§ BRIEF: Starting at the line that contains "spin splitting Δv", set down each line exactly until the records end, keeping both ends and adding nothing.

§ Collected data entries:
━━━━━━━━━━

{"formula": "Y2Pt9Ga16", "sg": "Immm", "xc": "ML-r2SCAN", "binding energy per atom relative to free atoms (SOC included) [eV/atom]": 4.4}
{"formula": "Y2FeAlO6", "sg": "R-3", "case": "temp. 300 K", "xc": "ML-r2SCAN+U", "coherence contribution to lattice thermal conductivity in percent": 20}
{"formula": "CrGeTe3", "sg": "R-3", "case": "at 300 K", "xc": "ML-r2SCAN+rVV10", "anharmonic linewidth/frequency (heat-capacity-weighted, %)": 0.7}
{"formula": "K2YScSnS6", "sg": "I4_1/amd", "xc": "ML-r2SCAN + SOC", "valence-band spin splitting Δv [meV]": 0.0}
{"formula": "MgZn4Co6O16", "sg": "Cm", "xc": "ML-r2SCAN+U shifted to the HSE06 gap", "birefringence Δn at long wavelengths": 0.25}
{"formula": "MgCu2InSe4", "sg": "I-42m", "xc": "ML-r2SCAN+rVV10", "longitudinal speed of sound [km/s]": 4.0}
{"formula": "CaSr2PtAl3Si2", "sg": "Amm2", "xc": "ML-r2SCAN", "light transmittance τv of a 10 nm layer [%]": 23}
{"formula": "Gd4IrRuRh4", "sg": "I4/mmm", "xc": "ML-r2SCAN", "ε″(633 nm)": 18}
{"formula": "ErPdCa", "sg": "P-62m", "xc": "ML-r2SCAN", "ε2 at 0.5 eV excluding the intraband (Drude) term": 69}
{"formula": "Zn3La7O13F", "sg": "R3c", "xc": "ML-r2SCAN", "splitting of the top two valence bands [eV]": 0.00}
{"formula": "Rb2(SH)Cl", "sg": "P4/nmm", "xc": "ML-r2SCAN+rVV10 shifted to the HSE06 gap", "photovoltaic efficiency limit of a 0.5 μm film from direct optical transitions [%]": 0}
{"formula": "Mg3SnNi4", "sg": "P4/mmm", "xc": "ML-r2SCAN", "ε2 at 1.25 eV excluding the intraband (Drude) term": 12}
{"formula": "LaGaPt", "sg": "Cmcm", "xc": "ML-r2SCAN", "predicted SOC-corrected band gap [eV]": 0.0}
{"formula": "Na2CuZnF6", "sg": "P2_1/c", "xc": "ML-r2SCAN shifted to the HSE06 gap", "refractive index n (λ → ∞)": 1.45}
{"formula": "Y3NiPdAgIn3", "sg": "R3", "xc": "ML-r2SCAN", "R(633 nm) [%]": 55}
{"formula": "NH4Fe(HVO4)2", "sg": "P-1", "xc": "ML-r2SCAN+U", "energy offset ΔE to the next same-spin valence band [eV]": 0.03}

━━━━━━━━━━

§ RESPONSE BELOW:
{"formula": "K2YScSnS6", "sg": "I4_1/amd", "xc": "ML-r2SCAN + SOC", "valence-band spin splitting Δv [meV]": 0.0}
{"formula": "MgZn4Co6O16", "sg": "Cm", "xc": "ML-r2SCAN+U shifted to the HSE06 gap", "birefringence Δn at long wavelengths": 0.25}
{"formula": "MgCu2InSe4", "sg": "I-42m", "xc": "ML-r2SCAN+rVV10", "longitudinal speed of sound [km/s]": 4.0}
{"formula": "CaSr2PtAl3Si2", "sg": "Amm2", "xc": "ML-r2SCAN", "light transmittance τv of a 10 nm layer [%]": 23}
{"formula": "Gd4IrRuRh4", "sg": "I4/mmm", "xc": "ML-r2SCAN", "ε″(633 nm)": 18}
{"formula": "ErPdCa", "sg": "P-62m", "xc": "ML-r2SCAN", "ε2 at 0.5 eV excluding the intraband (Drude) term": 69}
{"formula": "Zn3La7O13F", "sg": "R3c", "xc": "ML-r2SCAN", "splitting of the top two valence bands [eV]": 0.00}
{"formula": "Rb2(SH)Cl", "sg": "P4/nmm", "xc": "ML-r2SCAN+rVV10 shifted to the HSE06 gap", "photovoltaic efficiency limit of a 0.5 μm film from direct optical transitions [%]": 0}
{"formula": "Mg3SnNi4", "sg": "P4/mmm", "xc": "ML-r2SCAN", "ε2 at 1.25 eV excluding the intraband (Drude) term": 12}
{"formula": "LaGaPt", "sg": "Cmcm", "xc": "ML-r2SCAN", "predicted SOC-corrected band gap [eV]": 0.0}
{"formula": "Na2CuZnF6", "sg": "P2_1/c", "xc": "ML-r2SCAN shifted to the HSE06 gap", "refractive index n (λ → ∞)": 1.45}
{"formula": "Y3NiPdAgIn3", "sg": "R3", "xc": "ML-r2SCAN", "R(633 nm) [%]": 55}
{"formula": "NH4Fe(HVO4)2", "sg": "P-1", "xc": "ML-r2SCAN+U", "energy offset ΔE to the next same-spin valence band [eV]": 0.03}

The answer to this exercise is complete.